* Instructions for the task
Return the listing word for word, as given.
= = = =
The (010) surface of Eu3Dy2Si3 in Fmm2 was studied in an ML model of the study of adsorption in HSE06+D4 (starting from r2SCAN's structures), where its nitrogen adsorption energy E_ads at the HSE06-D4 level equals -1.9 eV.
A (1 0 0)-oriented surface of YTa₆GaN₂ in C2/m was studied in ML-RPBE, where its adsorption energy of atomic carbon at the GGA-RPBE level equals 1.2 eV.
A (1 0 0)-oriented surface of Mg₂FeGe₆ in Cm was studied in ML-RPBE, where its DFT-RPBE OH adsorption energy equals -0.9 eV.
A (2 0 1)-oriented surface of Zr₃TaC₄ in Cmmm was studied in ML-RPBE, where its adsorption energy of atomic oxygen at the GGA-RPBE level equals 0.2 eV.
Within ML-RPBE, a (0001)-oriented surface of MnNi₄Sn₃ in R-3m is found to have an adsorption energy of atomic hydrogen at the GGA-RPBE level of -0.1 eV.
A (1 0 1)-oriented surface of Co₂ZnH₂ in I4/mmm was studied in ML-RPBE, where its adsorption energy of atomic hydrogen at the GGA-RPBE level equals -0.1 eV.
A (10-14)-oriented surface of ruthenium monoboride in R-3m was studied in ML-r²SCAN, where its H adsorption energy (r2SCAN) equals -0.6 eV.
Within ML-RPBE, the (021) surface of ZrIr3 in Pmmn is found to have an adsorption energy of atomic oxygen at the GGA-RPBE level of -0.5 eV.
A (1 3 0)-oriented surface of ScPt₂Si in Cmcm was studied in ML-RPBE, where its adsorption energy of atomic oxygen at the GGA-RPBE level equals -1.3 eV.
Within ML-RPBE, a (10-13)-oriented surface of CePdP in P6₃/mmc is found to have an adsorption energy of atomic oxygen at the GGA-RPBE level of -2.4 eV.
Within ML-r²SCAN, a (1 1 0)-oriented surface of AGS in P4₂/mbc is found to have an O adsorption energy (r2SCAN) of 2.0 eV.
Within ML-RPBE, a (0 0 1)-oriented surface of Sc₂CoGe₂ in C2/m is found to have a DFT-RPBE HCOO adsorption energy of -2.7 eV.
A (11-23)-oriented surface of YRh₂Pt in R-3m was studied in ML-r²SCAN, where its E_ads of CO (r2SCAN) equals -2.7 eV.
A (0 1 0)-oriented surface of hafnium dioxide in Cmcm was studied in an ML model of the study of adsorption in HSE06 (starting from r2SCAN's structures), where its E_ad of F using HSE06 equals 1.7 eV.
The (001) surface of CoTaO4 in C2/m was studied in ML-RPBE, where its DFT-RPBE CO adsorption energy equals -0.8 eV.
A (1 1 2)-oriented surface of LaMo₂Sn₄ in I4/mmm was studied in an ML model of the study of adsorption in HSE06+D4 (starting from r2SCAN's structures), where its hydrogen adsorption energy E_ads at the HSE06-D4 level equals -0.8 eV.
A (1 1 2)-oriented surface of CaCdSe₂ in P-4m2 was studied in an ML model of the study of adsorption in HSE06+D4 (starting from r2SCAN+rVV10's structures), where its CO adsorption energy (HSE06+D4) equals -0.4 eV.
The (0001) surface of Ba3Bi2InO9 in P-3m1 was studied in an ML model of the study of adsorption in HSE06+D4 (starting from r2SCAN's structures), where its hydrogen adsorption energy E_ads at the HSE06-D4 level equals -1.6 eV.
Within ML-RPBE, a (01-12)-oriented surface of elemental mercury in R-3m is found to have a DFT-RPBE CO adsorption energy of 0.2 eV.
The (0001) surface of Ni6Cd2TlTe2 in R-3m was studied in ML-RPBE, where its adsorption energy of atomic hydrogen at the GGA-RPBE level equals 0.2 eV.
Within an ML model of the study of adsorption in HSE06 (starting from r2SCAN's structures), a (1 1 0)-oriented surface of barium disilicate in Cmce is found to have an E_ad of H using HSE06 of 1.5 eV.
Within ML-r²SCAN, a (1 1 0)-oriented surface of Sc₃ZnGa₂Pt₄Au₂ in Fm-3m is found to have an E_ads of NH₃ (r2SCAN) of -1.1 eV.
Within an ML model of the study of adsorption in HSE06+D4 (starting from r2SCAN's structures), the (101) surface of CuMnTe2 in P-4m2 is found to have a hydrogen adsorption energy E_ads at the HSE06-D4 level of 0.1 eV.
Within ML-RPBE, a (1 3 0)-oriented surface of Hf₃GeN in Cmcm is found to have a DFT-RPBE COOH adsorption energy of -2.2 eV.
= = = =
* Answer space
The (010) surface of Eu3Dy2Si3 in Fmm2 was studied in an ML model of the study of adsorption in HSE06+D4 (starting from r2SCAN's structures), where its nitrogen adsorption energy E_ads at the HSE06-D4 level equals -1.9 eV.
A (1 0 0)-oriented surface of YTa₆GaN₂ in C2/m was studied in ML-RPBE, where its adsorption energy of atomic carbon at the GGA-RPBE level equals 1.2 eV.
A (1 0 0)-oriented surface of Mg₂FeGe₆ in Cm was studied in ML-RPBE, where its DFT-RPBE OH adsorption energy equals -0.9 eV.
A (2 0 1)-oriented surface of Zr₃TaC₄ in Cmmm was studied in ML-RPBE, where its adsorption energy of atomic oxygen at the GGA-RPBE level equals 0.2 eV.
Within ML-RPBE, a (0001)-oriented surface of MnNi₄Sn₃ in R-3m is found to have an adsorption energy of atomic hydrogen at the GGA-RPBE level of -0.1 eV.
A (1 0 1)-oriented surface of Co₂ZnH₂ in I4/mmm was studied in ML-RPBE, where its adsorption energy of atomic hydrogen at the GGA-RPBE level equals -0.1 eV.
A (10-14)-oriented surface of ruthenium monoboride in R-3m was studied in ML-r²SCAN, where its H adsorption energy (r2SCAN) equals -0.6 eV.
Within ML-RPBE, the (021) surface of ZrIr3 in Pmmn is found to have an adsorption energy of atomic oxygen at the GGA-RPBE level of -0.5 eV.
A (1 3 0)-oriented surface of ScPt₂Si in Cmcm was studied in ML-RPBE, where its adsorption energy of atomic oxygen at the GGA-RPBE level equals -1.3 eV.
Within ML-RPBE, a (10-13)-oriented surface of CePdP in P6₃/mmc is found to have an adsorption energy of atomic oxygen at the GGA-RPBE level of -2.4 eV.
Within ML-r²SCAN, a (1 1 0)-oriented surface of AGS in P4₂/mbc is found to have an O adsorption energy (r2SCAN) of 2.0 eV.
Within ML-RPBE, a (0 0 1)-oriented surface of Sc₂CoGe₂ in C2/m is found to have a DFT-RPBE HCOO adsorption energy of -2.7 eV.
A (11-23)-oriented surface of YRh₂Pt in R-3m was studied in ML-r²SCAN, where its E_ads of CO (r2SCAN) equals -2.7 eV.
A (0 1 0)-oriented surface of hafnium dioxide in Cmcm was studied in an ML model of the study of adsorption in HSE06 (starting from r2SCAN's structures), where its E_ad of F using HSE06 equals 1.7 eV.
The (001) surface of CoTaO4 in C2/m was studied in ML-RPBE, where its DFT-RPBE CO adsorption energy equals -0.8 eV.
A (1 1 2)-oriented surface of LaMo₂Sn₄ in I4/mmm was studied in an ML model of the study of adsorption in HSE06+D4 (starting from r2SCAN's structures), where its hydrogen adsorption energy E_ads at the HSE06-D4 level equals -0.8 eV.
A (1 1 2)-oriented surface of CaCdSe₂ in P-4m2 was studied in an ML model of the study of adsorption in HSE06+D4 (starting from r2SCAN+rVV10's structures), where its CO adsorption energy (HSE06+D4) equals -0.4 eV.
The (0001) surface of Ba3Bi2InO9 in P-3m1 was studied in an ML model of the study of adsorption in HSE06+D4 (starting from r2SCAN's structures), where its hydrogen adsorption energy E_ads at the HSE06-D4 level equals -1.6 eV.
Within ML-RPBE, a (01-12)-oriented surface of elemental mercury in R-3m is found to have a DFT-RPBE CO adsorption energy of 0.2 eV.
The (0001) surface of Ni6Cd2TlTe2 in R-3m was studied in ML-RPBE, where its adsorption energy of atomic hydrogen at the GGA-RPBE level equals 0.2 eV.
Within an ML model of the study of adsorption in HSE06 (starting from r2SCAN's structures), a (1 1 0)-oriented surface of barium disilicate in Cmce is found to have an E_ad of H using HSE06 of 1.5 eV.
Within ML-r²SCAN, a (1 1 0)-oriented surface of Sc₃ZnGa₂Pt₄Au₂ in Fm-3m is found to have an E_ads of NH₃ (r2SCAN) of -1.1 eV.
Within an ML model of the study of adsorption in HSE06+D4 (starting from r2SCAN's structures), the (101) surface of CuMnTe2 in P-4m2 is found to have a hydrogen adsorption energy E_ads at the HSE06-D4 level of 0.1 eV.
Within ML-RPBE, a (1 3 0)-oriented surface of Hf₃GeN in Cmcm is found to have a DFT-RPBE COOH adsorption energy of -2.2 eV.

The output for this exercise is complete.